◆ Task goal ◆
Taking the listing below, restate word for word each line from the line with "MnBeB (Cmcm) by" to the line with "YPt2In (P6_3/mmc) by", ends included, and stop there.

◆ Materials provided ◆

YNiGa3Ge (I4mm) by r²SCAN -> modulus of rigidity (G) 43 GPa, Young's modulus 112 GPa
cadmium manganite (I4_1/a) by GGA-PBE -> ρ 5.58 g/cc, energy relative to the most stable decomposition products 11 meV per atom, cohesive energy per atom 4.50 eV atom⁻¹; vs observed: CdMn2O4 (I41/amd): density = 5520 kg/m³
GdCu4Al8 (I4/mmm) by r²SCAN -> magnetic moment per atom 0.00 μB per atom
Lu3Zn2P3S2 (R3m) by r²SCAN+rVV10 -> average volume per atom 20.5 Å³/atom
Cs2PdAs2 (Cmcm) by r²SCAN+rVV10 -> formation enthalpy -0.66 eV atom⁻¹
rock-salt zirconium nitride (Fm-3m) by HSE -> magnetic moment per atom 0.00 μB per atom
NaPaO3 (Im-3) by r²SCAN -> average volume per atom 14.8 Å³/atom
MnBeB (Cmcm) by r²SCAN -> modulus of rigidity (G) 185 GPa, Young's modulus 437 GPa
RhSn (Pm-3m) by r²SCAN -> ρ 10.86 g/cc, energy relative to the most stable decomposition products 189 meV per atom, cohesive energy per atom 4.65 eV atom⁻¹, N(E_F) 0.71 per eV per atom
rhombohedral perovskite potassium niobate by r²SCAN -> ρ 4.59 g/cc, cohesive energy per atom 5.94 eV atom⁻¹; vs observed: KNbO3 (orthorhombic, Amm2): density = 4.621 g/cm³ (single crystal)
Ba2TiReO6 (Cmcm) by r²SCAN+U -> maximum atomic magnetic moment μ_max 1.13 Bohr magnetons, saturation magnetization 0.00 T, energy gain of the FM state over the most stable alternative spin configuration -334 meV per magnetic atom
NiScTe (Pnma) by r²SCAN -> ρ 7.11 g/cc, energy relative to the most stable decomposition products 276 meV per atom, cohesive energy per atom 4.35 eV atom⁻¹, N(E_F) 0.74 per eV per atom
Cs2BaSnF6 (R3) by DD-r²SCANH with spin-orbit coupling -> calculated VBM–CBM gap 7.36 eV
YPt2In (P6_3/mmc) by r²SCAN -> compression modulus 135 GPa
manganese niobate (R3) by r²SCAN+U -> ρ 4.91 g/cc; vs observed: MnNb2O6 (manganocolumbite, Pbcn): density = 5.28 g/cm³
CaMn(CO3)2 (P2_1/c) by r²SCAN+U -> formation enthalpy -2.17 eV atom⁻¹
GdPdHg (P-62m) by GGA-PBE -> average volume per atom 22.4 Å³/atom
LiB3O5 (P21) by GGA-PBE -> magnetic moment per atom 0.00 μB per atom
lithium zinc nitride (F-43m) by HSE -> magnetic moment per atom 0.00 μB per atom
EuIrSi (Pnma) by r²SCAN -> ρ 11.09 g/cc, energy relative to the most stable decomposition products 72 meV per atom, cohesive energy per atom 5.48 eV atom⁻¹, N(E_F) 0.99 per eV per atom
CsCuAl2S4 (Pma2) by HSE -> magnetic moment per atom 0.00 μB per atom
Li2MnSi (P4/nmm) by r²SCAN -> ρ 2.90 g/cc, cohesive energy per atom 3.07 eV atom⁻¹
KThF4 (Pm) by r²SCAN -> ρ 6.18 g/cc, energy relative to the most stable decomposition products 228 meV per atom, cohesive energy per atom 5.35 eV atom⁻¹
Mg(HF)2(BF4)2 (P-1) by r²SCAN+rVV10 -> average volume per atom 10.5 Å³/atom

◆ Finished exercise ◆
MnBeB (Cmcm) by r²SCAN -> modulus of rigidity (G) 185 GPa, Young's modulus 437 GPa
RhSn (Pm-3m) by r²SCAN -> ρ 10.86 g/cc, energy relative to the most stable decomposition products 189 meV per atom, cohesive energy per atom 4.65 eV atom⁻¹, N(E_F) 0.71 per eV per atom
rhombohedral perovskite potassium niobate by r²SCAN -> ρ 4.59 g/cc, cohesive energy per atom 5.94 eV atom⁻¹; vs observed: KNbO3 (orthorhombic, Amm2): density = 4.621 g/cm³ (single crystal)
Ba2TiReO6 (Cmcm) by r²SCAN+U -> maximum atomic magnetic moment μ_max 1.13 Bohr magnetons, saturation magnetization 0.00 T, energy gain of the FM state over the most stable alternative spin configuration -334 meV per magnetic atom
NiScTe (Pnma) by r²SCAN -> ρ 7.11 g/cc, energy relative to the most stable decomposition products 276 meV per atom, cohesive energy per atom 4.35 eV atom⁻¹, N(E_F) 0.74 per eV per atom
Cs2BaSnF6 (R3) by DD-r²SCANH with spin-orbit coupling -> calculated VBM–CBM gap 7.36 eV
YPt2In (P6_3/mmc) by r²SCAN -> compression modulus 135 GPa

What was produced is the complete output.